#### Goal of the exercise
Your result should be the lines holding the word "HOMO", copied from the entries below.

#### Data for this task

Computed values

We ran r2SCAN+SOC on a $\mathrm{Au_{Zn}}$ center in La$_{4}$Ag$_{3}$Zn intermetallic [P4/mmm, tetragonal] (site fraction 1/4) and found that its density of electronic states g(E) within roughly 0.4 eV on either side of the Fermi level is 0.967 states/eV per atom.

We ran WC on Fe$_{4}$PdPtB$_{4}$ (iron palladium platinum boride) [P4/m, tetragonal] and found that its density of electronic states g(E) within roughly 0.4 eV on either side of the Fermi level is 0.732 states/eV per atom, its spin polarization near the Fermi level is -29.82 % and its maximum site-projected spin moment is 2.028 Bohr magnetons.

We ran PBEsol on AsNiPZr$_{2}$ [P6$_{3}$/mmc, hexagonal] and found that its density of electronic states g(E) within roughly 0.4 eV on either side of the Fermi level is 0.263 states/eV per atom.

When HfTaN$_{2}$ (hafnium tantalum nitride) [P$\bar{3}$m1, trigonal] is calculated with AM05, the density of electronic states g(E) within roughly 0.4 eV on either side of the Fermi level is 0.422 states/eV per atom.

...

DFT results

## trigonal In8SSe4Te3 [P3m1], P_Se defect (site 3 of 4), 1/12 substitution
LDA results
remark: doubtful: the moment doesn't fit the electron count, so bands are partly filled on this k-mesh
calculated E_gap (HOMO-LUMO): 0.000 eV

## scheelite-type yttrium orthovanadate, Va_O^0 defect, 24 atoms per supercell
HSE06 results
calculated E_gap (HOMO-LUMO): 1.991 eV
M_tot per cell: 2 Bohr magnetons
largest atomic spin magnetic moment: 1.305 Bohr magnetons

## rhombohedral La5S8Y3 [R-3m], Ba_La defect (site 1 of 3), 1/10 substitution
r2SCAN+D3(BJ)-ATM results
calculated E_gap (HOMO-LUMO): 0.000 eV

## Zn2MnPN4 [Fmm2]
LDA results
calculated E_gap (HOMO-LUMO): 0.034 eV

#### Exercise output
calculated E_gap (HOMO-LUMO): 0.000 eV
calculated E_gap (HOMO-LUMO): 1.991 eV
calculated E_gap (HOMO-LUMO): 0.000 eV
calculated E_gap (HOMO-LUMO): 0.034 eV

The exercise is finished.